Starting with the first line of the records, write out each line exactly until you have included the line containing "charge -3, spin".

---- Data records

{"formula": "cubic GaAs", "case": "Sr_Ga, charge -1, Sr relaxed off the site", "xc": "PBEsol (partly with r²SCAN force constants) + T-matrix", "remark": "not checked against measurements; the defect's scattering is probably a little low; a weak resonance can come from the cell's size; from a small supercell, whose images affect the defect strongly; rough, as an atom is too loosely held to be harmonic", "phonon-scattering resonance frequency f_res [THz]": 0.90}
{"formula": "monoclinic HfO2", "sg": "P2_1/c, no. 14", "case": "(H_i + H_i) complex, charge -1, spin 1/2, about Ci symmetry", "xc": "r²SCAN on HSE06 geometries", "remark": "this charge is never the stable one", "total hydrogen spin population [electrons]": 0.40, "total hafnium spin population [electrons]": 0.38, "total oxygen spin population [electrons]": 0.22}
{"formula": "hafnon (HfSiO4)", "case": "V_O, charge -3, spin 1/2, about Cs symmetry, nucleus: Hf with 8 O at 2.09 to 2.38 Å, 5.79 Å from the atom with the most spin", "xc": "r²SCAN on HSE06 geometries", "remark": "the state is in doubt", "net unpaired spin inside the atomic Voronoi polyhedron [electrons]": 0.015}
{"formula": "damiaoite (PtIn2)", "xc": "HSE06", "remark": "not checked against measurements", "G/A (ballistic) across (001) [×10¹⁵ S/m²]": 0.806, "G/A (ballistic) across (110) [×10¹⁵ S/m²]": 0.772, "G/A (ballistic) across (111) [×10¹⁵ S/m²]": 0.812, "ballistic conductance per area, mean over all planes [×10¹⁵ S/m²]": 0.796}
{"formula": "loss of one Cl atom from adsorbed SiCl3N(CH3)2 to the Ni/Si-terminated NiSi(111) surface, leaving SiCl2N(CH3)2* and Cl*", "xc": "harmonic transition-state theory on RPBE//rev-vdW-DF2", "remark": "the saddle is mainly another motion than the bond's breaking; the reactant is unbound in this method, so this means little", "base-10 logarithm of the forward reaction rate constant in s⁻¹ at 200 °C": 7.5, "base-10 logarithm of the forward reaction rate constant in s⁻¹ at 300 °C": 8.4, "base-10 logarithm of the forward reaction rate constant in s⁻¹ at 400 °C": 9.0}
{"formula": "RuAl", "sg": "Pm-3m", "case": "free-standing 1.12 nm thick (111) film, 13 atomic layers, both faces Al-terminated, 300 K, current along [10-1]", "xc": "RPBE on rescaled r²SCAN geometries", "remark": "not checked against measurements", "G_ball/W (ΔEF = -0.2 eV) [G₀/nm]": 12.4, "G_ball/W (ΔEF = -0.1 eV) [G₀/nm]": 11.2, "G_ball/W (ΔEF = +0.1 eV) [G₀/nm]": 8.69, "G_ball/W (ΔEF = +0.2 eV) [G₀/nm]": 7.42}
{"formula": "cristobalite-like GeSe2", "sg": "I-42d", "case": "interstitial Cl", "xc": "r²SCAN+rVV10 with HSE06 band edges", "remark": "a lower state may be missing", "zero-phonon line for hole capture in charge state -1 [eV]": 1.27, "reorganization energy for hole capture by the q = -1 defect [eV]": 0.72, "free-to-bound emission linewidth at 300 K (hole capture in charge state -1) [eV]": 0.46}
{"formula": "δ-ZnCl2(100)", "case": "reaction Zn* + 2 Cl* + CO(g) → Zn vacancy + ZnCl2(CO)(g) at a top Zn atom (originally bonded to 4 Cl), 1.82 nm² cell", "xc": "rev-vdW-DF2//r²SCAN+rVV10", "remark": "not checked against measurements", "ΔE_overall per atom removed [eV]": 2.09}
{"formula": "H-passivated Si(110) (one H per top Si atom) in which 4.8 H/nm² have been swapped for Cl", "case": "reaction H(surface) + 1/2 Cl2(g) → Cl(surface) + 1/2 H2(g), 1.25 nm² cell", "xc": "RPBE//r²SCAN+rVV10", "remark": "r2SCAN+rVV10 missed its lab check on metals", "average ΔE of reaction over the coverage range from zero to the present coverage [eV]": -1.40}
{"formula": "phosphorus-doped oxide (PSG) with 1 P per 8 Si (Si32P4O74 cell)", "case": "one CO molecule, at one cell's lowest site, centred 3.23 Å from the nearest atom of the undisturbed glass, closest contact C to O 3.14 Å", "xc": "r²SCAN+rVV10", "remark": "not checked against measurements; the glass is a bond-switching model", "energy of solution from the gas phase (negative if energetically favourable) [eV]": -0.37, "change in zero-point energy on dissolution [eV]": 0.02}
{"formula": "gas-phase reaction Lu(NEt2)3 → Lu(NEt2)2 + NEt2", "xc": "a collision-limit estimate on ωB97M(2)//PBE0-D3(BJ)", "remark": "not checked against measurements", "common logarithm of an upper bound on the high-pressure-limit rate constant in s⁻¹ at 200 °C": -18.4, "common logarithm of an upper bound on the high-pressure-limit rate constant in s⁻¹ at 300 °C": -11.6, "common logarithm of an upper bound on the high-pressure-limit rate constant in s⁻¹ at 400 °C": -6.8}
{"formula": "Se vacancy with added O near the interface of amorphous HfO2 on monolayer WSe2", "case": "1.6 Å into the monolayer WSe2 from interface 1", "xc": "r²SCAN+rVV10", "remark": "one site in one model; not checked against measurements", "passivation reaction energy (negative if exothermic) exchanging atoms with O2 molecules (Fermi level at mid-gap of monolayer WSe2) [eV]": -4.66, "passivation reaction energy (negative if exothermic) from H2O, releasing H2 (Fermi level at mid-gap of monolayer WSe2) [eV]": -2.18}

--------

## Result for this task:
{"formula": "cubic GaAs", "case": "Sr_Ga, charge -1, Sr relaxed off the site", "xc": "PBEsol (partly with r²SCAN force constants) + T-matrix", "remark": "not checked against measurements; the defect's scattering is probably a little low; a weak resonance can come from the cell's size; from a small supercell, whose images affect the defect strongly; rough, as an atom is too loosely held to be harmonic", "phonon-scattering resonance frequency f_res [THz]": 0.90}
{"formula": "monoclinic HfO2", "sg": "P2_1/c, no. 14", "case": "(H_i + H_i) complex, charge -1, spin 1/2, about Ci symmetry", "xc": "r²SCAN on HSE06 geometries", "remark": "this charge is never the stable one", "total hydrogen spin population [electrons]": 0.40, "total hafnium spin population [electrons]": 0.38, "total oxygen spin population [electrons]": 0.22}
{"formula": "hafnon (HfSiO4)", "case": "V_O, charge -3, spin 1/2, about Cs symmetry, nucleus: Hf with 8 O at 2.09 to 2.38 Å, 5.79 Å from the atom with the most spin", "xc": "r²SCAN on HSE06 geometries", "remark": "the state is in doubt", "net unpaired spin inside the atomic Voronoi polyhedron [electrons]": 0.015}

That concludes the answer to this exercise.